What you have to do: Exactly as they appear below, repeat the lines from the one with "glass | 16.2 |" through the one with "glass | 22.0 |", and no others.

[Dataset entries]
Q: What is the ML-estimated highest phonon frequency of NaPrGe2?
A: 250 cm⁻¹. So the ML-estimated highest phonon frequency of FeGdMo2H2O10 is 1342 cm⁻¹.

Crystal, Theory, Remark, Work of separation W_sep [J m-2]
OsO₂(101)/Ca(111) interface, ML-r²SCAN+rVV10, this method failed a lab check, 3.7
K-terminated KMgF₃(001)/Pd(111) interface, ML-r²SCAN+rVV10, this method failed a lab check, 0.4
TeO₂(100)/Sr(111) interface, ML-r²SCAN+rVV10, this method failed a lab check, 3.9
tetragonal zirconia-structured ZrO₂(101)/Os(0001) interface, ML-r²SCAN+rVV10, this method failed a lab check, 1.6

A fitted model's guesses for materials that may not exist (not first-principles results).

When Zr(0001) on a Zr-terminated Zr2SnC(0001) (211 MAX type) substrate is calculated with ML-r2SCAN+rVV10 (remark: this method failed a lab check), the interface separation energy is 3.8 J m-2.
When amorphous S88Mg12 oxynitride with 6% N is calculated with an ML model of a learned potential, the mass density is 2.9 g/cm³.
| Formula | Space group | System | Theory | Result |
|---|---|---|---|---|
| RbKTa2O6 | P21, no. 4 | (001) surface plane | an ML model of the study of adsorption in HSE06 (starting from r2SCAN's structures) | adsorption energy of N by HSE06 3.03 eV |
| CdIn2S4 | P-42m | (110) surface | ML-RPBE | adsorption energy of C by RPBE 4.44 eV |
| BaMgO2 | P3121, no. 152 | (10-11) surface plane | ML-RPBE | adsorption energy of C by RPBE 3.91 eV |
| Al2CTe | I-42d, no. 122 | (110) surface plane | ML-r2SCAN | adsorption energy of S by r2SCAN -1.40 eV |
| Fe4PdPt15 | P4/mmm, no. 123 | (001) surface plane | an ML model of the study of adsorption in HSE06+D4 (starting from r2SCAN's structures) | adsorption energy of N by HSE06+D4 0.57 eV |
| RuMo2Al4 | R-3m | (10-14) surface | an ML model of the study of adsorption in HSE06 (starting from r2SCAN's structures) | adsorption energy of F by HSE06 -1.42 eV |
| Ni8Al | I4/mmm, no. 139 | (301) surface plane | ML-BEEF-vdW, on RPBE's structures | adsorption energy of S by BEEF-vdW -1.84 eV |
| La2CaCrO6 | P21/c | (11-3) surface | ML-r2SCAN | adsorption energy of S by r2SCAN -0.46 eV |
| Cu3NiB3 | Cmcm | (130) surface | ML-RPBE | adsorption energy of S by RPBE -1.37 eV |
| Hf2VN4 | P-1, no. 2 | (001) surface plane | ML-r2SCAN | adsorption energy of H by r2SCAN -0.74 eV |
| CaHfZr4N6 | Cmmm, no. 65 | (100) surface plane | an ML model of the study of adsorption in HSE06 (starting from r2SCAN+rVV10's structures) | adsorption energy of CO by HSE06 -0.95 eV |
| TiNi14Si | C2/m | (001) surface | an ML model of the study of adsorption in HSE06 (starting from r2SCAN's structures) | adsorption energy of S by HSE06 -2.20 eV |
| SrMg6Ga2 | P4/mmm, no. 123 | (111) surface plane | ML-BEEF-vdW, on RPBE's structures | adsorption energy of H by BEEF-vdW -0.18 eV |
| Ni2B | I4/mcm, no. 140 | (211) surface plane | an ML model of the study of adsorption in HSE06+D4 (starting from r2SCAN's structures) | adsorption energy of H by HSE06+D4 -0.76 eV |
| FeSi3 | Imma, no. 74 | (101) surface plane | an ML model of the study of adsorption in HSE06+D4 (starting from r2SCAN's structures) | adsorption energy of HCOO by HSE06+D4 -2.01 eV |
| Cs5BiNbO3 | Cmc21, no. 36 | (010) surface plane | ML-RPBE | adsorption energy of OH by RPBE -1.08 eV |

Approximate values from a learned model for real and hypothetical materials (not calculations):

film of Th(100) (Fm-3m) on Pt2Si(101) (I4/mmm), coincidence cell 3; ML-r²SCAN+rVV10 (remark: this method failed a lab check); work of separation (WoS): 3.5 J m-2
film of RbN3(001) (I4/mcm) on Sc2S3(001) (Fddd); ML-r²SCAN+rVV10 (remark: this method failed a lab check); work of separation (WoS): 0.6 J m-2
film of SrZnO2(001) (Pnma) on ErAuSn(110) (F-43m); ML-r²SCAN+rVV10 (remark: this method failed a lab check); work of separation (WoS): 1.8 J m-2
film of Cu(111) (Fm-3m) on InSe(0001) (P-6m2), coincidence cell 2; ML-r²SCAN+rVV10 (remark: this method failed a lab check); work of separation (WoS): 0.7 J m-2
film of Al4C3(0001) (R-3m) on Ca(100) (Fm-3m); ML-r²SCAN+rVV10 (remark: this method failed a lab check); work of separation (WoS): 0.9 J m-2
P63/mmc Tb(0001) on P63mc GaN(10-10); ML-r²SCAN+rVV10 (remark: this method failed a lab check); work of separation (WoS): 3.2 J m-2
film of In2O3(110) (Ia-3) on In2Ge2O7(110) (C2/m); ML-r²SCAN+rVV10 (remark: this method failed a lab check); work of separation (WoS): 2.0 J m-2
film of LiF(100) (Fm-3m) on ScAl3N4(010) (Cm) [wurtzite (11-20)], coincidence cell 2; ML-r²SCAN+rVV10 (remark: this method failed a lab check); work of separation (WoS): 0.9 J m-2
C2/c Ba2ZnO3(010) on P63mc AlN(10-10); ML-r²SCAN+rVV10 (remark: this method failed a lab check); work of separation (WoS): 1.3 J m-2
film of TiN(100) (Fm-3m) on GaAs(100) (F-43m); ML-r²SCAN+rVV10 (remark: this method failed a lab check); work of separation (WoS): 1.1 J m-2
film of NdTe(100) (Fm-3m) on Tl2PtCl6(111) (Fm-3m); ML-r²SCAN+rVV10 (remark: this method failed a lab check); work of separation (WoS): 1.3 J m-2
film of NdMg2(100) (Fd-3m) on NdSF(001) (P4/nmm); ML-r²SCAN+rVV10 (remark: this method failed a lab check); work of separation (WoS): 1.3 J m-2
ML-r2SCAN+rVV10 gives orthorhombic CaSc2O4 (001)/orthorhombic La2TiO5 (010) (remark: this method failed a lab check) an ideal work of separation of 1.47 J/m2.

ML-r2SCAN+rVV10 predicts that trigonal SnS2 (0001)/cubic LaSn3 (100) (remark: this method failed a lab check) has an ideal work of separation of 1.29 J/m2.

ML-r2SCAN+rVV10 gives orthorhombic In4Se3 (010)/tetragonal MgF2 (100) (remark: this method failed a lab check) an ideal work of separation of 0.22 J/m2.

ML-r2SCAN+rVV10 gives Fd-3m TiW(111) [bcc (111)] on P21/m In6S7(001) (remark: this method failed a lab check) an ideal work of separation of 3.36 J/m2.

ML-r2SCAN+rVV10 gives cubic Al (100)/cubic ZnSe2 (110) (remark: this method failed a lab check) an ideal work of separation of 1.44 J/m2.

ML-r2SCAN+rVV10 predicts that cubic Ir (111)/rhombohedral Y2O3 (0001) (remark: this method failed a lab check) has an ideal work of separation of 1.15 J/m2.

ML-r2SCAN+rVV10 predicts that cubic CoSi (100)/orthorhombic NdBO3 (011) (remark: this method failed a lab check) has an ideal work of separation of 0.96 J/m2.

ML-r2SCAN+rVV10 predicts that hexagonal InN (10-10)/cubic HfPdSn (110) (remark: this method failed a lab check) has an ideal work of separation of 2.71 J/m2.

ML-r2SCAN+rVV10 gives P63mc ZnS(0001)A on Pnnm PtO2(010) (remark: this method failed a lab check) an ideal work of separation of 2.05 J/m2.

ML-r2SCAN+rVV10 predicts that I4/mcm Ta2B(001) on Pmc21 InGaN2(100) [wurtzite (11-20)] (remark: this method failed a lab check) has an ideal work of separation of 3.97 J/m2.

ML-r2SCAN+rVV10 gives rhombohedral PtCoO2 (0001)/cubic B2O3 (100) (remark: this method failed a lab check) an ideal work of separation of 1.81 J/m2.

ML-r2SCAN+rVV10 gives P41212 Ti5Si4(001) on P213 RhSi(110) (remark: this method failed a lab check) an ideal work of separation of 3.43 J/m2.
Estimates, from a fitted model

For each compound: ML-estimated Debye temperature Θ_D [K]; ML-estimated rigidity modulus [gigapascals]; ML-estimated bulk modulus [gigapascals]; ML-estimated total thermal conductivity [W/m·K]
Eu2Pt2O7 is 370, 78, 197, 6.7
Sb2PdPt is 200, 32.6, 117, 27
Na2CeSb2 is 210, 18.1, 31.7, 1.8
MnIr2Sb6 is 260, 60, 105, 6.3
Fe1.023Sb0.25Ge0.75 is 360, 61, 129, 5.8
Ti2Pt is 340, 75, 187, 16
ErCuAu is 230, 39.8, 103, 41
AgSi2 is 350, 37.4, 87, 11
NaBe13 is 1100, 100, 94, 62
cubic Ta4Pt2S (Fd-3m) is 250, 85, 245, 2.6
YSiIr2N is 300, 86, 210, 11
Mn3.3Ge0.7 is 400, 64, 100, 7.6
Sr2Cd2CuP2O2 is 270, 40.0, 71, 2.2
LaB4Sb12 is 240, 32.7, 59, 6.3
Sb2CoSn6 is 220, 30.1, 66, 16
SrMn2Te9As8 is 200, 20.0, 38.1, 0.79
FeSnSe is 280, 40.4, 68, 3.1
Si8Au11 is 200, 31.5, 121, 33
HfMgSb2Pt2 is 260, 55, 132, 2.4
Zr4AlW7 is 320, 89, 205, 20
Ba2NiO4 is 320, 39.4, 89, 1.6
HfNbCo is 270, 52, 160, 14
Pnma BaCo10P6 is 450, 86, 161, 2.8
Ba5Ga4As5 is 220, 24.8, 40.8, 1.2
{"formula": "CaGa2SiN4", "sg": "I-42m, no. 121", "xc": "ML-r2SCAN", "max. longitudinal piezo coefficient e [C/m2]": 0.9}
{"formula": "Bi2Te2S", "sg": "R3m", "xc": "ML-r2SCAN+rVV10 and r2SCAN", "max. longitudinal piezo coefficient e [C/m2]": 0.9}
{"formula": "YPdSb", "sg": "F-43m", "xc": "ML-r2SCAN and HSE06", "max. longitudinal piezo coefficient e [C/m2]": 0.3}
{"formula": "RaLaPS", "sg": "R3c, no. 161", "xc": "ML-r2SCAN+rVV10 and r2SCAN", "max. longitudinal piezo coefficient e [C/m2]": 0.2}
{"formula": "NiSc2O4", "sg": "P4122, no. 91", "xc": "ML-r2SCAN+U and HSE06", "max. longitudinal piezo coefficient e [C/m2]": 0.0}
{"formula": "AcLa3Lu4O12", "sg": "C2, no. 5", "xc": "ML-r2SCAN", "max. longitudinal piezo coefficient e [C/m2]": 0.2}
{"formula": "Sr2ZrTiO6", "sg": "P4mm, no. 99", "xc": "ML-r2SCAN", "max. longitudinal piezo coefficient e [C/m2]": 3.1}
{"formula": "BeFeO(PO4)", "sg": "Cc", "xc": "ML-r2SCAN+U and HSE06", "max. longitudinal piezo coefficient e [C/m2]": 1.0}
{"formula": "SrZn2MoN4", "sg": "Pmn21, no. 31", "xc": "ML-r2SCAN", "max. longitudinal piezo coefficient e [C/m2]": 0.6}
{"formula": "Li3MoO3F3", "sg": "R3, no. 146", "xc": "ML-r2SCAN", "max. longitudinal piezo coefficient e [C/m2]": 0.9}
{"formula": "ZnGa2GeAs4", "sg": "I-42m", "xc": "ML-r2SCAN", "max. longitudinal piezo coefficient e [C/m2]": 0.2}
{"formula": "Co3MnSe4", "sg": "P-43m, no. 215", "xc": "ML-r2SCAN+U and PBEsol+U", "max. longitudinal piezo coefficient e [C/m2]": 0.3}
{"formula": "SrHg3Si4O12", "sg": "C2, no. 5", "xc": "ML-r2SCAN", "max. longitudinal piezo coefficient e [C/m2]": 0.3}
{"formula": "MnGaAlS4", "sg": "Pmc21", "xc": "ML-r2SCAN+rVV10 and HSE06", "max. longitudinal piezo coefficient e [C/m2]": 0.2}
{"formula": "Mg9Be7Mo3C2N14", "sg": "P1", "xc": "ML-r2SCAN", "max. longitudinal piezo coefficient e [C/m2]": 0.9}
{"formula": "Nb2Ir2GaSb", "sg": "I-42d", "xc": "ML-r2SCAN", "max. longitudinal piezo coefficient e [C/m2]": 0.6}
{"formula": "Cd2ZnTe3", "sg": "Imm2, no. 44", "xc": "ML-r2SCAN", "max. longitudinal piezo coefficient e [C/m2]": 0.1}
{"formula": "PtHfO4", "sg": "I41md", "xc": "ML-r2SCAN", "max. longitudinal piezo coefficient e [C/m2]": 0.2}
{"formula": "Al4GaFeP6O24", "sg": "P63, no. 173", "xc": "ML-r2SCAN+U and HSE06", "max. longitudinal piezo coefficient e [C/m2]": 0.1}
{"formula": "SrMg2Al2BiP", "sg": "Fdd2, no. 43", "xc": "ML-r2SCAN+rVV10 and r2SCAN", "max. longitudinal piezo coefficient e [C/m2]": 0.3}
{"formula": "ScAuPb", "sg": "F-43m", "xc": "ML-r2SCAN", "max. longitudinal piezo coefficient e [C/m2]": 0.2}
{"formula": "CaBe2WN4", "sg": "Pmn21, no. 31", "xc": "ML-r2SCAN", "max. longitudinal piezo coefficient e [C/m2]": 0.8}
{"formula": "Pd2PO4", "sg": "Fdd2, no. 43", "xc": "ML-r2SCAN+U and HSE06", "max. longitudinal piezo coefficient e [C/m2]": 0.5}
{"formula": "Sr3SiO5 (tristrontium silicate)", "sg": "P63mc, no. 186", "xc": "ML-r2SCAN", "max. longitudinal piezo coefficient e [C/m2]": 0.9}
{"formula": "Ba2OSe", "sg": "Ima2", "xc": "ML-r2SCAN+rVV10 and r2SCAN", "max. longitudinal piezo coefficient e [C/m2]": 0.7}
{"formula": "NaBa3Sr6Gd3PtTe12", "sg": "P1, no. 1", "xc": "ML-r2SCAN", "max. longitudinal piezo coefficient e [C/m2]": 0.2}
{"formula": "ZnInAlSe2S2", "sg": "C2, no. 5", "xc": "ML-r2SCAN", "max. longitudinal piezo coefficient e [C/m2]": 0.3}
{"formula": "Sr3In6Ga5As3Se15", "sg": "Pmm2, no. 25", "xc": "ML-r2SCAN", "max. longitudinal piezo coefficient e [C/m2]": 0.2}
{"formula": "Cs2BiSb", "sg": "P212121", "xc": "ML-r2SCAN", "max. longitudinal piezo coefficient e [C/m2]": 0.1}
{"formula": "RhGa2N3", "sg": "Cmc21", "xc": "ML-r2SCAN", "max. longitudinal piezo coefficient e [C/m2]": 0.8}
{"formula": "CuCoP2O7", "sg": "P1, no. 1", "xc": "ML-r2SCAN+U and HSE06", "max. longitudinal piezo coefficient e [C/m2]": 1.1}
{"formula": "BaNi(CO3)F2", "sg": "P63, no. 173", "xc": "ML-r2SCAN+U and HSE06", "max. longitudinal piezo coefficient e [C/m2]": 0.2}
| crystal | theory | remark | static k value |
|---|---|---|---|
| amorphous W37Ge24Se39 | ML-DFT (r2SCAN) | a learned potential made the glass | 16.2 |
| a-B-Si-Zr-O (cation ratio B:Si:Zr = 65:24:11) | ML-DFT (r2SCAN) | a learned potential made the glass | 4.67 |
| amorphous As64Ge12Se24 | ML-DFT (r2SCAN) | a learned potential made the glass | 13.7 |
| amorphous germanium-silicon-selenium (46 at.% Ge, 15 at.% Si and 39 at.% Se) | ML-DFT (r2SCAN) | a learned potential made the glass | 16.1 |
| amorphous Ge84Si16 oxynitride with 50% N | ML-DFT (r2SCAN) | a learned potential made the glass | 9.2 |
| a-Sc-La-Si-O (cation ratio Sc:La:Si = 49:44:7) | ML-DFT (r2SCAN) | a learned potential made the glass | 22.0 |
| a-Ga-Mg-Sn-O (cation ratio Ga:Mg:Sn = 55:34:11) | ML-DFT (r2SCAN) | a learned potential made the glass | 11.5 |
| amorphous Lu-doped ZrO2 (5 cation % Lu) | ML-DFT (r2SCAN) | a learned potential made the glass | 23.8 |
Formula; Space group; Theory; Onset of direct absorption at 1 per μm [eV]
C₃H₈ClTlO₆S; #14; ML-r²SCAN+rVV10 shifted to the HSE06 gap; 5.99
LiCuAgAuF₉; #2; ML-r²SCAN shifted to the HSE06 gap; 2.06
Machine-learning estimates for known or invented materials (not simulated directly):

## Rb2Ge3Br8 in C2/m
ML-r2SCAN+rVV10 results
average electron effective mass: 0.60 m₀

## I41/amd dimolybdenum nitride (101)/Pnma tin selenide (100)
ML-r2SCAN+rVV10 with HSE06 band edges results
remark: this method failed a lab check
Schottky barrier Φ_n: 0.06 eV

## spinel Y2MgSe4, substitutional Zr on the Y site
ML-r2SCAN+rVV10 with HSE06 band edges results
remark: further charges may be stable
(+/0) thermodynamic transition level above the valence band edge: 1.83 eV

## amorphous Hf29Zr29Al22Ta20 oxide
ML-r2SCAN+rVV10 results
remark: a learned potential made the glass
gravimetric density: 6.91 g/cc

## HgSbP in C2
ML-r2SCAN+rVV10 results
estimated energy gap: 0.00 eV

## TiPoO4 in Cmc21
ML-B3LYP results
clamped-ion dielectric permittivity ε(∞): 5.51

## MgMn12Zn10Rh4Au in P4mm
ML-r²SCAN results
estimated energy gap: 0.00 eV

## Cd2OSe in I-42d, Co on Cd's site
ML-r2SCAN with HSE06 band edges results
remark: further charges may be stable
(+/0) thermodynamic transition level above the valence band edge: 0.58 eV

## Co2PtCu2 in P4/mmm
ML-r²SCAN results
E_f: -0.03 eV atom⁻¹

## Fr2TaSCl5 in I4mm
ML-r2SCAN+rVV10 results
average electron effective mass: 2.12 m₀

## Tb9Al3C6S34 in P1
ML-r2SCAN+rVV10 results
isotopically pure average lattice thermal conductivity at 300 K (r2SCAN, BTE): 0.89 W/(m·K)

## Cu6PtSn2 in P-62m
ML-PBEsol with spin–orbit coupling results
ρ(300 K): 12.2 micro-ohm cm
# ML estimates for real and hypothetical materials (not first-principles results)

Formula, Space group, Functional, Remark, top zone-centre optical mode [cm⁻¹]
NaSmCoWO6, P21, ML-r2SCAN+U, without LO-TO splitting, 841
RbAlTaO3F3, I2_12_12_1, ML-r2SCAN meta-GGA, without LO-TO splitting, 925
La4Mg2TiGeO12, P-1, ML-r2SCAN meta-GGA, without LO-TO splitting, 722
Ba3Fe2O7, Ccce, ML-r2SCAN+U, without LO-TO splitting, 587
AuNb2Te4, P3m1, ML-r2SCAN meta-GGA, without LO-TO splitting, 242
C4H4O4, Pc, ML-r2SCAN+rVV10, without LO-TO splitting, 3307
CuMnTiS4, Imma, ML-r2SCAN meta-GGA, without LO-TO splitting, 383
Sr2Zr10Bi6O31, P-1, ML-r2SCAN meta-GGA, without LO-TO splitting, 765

Exercise result:
| amorphous W37Ge24Se39 | ML-DFT (r2SCAN) | a learned potential made the glass | 16.2 |
| a-B-Si-Zr-O (cation ratio B:Si:Zr = 65:24:11) | ML-DFT (r2SCAN) | a learned potential made the glass | 4.67 |
| amorphous As64Ge12Se24 | ML-DFT (r2SCAN) | a learned potential made the glass | 13.7 |
| amorphous germanium-silicon-selenium (46 at.% Ge, 15 at.% Si and 39 at.% Se) | ML-DFT (r2SCAN) | a learned potential made the glass | 16.1 |
| amorphous Ge84Si16 oxynitride with 50% N | ML-DFT (r2SCAN) | a learned potential made the glass | 9.2 |
| a-Sc-La-Si-O (cation ratio Sc:La:Si = 49:44:7) | ML-DFT (r2SCAN) | a learned potential made the glass | 22.0 |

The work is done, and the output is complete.